_WHAT THE TASK ASKS:_
Below are the records; pull every line that includes "work".

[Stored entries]

- - - - -

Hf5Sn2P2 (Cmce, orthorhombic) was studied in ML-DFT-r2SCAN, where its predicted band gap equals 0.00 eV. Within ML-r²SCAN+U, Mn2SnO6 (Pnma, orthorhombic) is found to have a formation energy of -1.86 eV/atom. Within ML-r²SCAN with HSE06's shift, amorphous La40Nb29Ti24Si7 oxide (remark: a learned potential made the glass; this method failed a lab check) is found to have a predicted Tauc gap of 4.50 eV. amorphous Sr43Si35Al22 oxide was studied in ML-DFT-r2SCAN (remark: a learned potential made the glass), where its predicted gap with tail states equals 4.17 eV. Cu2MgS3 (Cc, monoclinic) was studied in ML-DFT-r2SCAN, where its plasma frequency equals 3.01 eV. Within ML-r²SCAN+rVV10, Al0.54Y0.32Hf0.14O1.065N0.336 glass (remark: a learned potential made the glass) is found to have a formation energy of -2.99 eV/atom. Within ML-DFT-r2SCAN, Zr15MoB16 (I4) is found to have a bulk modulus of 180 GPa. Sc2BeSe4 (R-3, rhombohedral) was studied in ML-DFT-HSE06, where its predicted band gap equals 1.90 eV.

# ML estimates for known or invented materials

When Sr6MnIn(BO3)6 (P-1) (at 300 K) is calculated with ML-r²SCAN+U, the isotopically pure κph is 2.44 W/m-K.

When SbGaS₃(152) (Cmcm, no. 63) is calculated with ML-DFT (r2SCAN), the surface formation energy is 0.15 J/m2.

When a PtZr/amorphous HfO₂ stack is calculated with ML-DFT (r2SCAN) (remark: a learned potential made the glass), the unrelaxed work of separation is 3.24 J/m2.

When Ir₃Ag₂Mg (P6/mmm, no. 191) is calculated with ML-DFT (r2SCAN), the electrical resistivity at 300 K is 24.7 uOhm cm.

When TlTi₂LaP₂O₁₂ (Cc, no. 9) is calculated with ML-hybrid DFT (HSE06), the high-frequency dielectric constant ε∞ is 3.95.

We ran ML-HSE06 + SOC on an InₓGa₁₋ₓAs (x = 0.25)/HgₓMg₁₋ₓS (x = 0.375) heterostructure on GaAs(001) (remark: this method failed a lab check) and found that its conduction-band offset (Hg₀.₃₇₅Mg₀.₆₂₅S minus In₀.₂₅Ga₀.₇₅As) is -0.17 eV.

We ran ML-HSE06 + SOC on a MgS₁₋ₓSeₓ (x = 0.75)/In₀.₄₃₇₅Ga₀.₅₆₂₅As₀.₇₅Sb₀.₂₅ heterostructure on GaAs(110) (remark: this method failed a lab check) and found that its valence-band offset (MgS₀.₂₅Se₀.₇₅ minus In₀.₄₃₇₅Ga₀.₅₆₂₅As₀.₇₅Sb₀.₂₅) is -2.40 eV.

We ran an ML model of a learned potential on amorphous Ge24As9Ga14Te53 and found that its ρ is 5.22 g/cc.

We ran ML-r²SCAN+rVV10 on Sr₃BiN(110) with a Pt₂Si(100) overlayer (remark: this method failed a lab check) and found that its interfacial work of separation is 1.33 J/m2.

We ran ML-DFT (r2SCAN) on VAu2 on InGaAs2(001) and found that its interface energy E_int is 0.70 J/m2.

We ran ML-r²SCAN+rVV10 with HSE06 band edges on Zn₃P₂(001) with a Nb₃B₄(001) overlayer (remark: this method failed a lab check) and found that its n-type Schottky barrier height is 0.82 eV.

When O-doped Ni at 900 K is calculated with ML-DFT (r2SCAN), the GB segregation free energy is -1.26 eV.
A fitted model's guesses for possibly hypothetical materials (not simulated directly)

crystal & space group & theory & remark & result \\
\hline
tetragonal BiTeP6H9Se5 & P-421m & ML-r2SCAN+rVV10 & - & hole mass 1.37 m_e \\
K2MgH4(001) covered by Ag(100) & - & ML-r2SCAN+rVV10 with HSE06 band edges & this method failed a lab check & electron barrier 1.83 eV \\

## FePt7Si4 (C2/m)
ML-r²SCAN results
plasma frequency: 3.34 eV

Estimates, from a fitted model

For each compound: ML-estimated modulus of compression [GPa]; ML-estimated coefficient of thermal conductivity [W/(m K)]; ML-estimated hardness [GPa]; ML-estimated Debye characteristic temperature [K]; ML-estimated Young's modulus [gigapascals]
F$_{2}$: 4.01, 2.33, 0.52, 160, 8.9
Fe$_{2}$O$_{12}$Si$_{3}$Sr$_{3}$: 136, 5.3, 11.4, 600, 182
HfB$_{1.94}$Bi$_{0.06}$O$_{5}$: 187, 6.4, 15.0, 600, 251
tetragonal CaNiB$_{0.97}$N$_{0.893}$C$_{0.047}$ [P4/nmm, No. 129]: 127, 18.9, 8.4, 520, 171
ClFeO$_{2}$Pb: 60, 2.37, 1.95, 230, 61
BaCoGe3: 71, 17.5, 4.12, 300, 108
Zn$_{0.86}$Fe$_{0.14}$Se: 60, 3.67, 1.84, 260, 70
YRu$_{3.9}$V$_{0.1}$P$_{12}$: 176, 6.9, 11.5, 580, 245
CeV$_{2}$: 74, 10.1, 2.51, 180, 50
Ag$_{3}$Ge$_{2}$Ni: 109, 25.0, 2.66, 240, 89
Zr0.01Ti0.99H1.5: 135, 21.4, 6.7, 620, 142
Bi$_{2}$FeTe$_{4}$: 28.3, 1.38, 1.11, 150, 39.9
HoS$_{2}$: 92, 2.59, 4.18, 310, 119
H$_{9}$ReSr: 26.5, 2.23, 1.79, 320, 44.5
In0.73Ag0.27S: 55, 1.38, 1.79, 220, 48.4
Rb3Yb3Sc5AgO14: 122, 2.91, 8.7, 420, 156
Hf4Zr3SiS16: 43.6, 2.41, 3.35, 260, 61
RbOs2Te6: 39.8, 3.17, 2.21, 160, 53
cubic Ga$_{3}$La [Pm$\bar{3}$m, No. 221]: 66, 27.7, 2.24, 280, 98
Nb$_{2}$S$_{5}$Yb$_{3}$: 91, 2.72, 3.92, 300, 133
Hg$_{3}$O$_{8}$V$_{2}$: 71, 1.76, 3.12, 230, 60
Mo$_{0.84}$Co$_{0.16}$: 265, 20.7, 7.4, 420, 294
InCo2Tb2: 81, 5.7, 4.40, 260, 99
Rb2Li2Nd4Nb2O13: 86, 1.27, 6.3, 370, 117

- - - - -

_SOLVED EXERCISE:_
When a PtZr/amorphous HfO₂ stack is calculated with ML-DFT (r2SCAN) (remark: a learned potential made the glass), the unrelaxed work of separation is 3.24 J/m2.
We ran ML-r²SCAN+rVV10 on Sr₃BiN(110) with a Pt₂Si(100) overlayer (remark: this method failed a lab check) and found that its interfacial work of separation is 1.33 J/m2.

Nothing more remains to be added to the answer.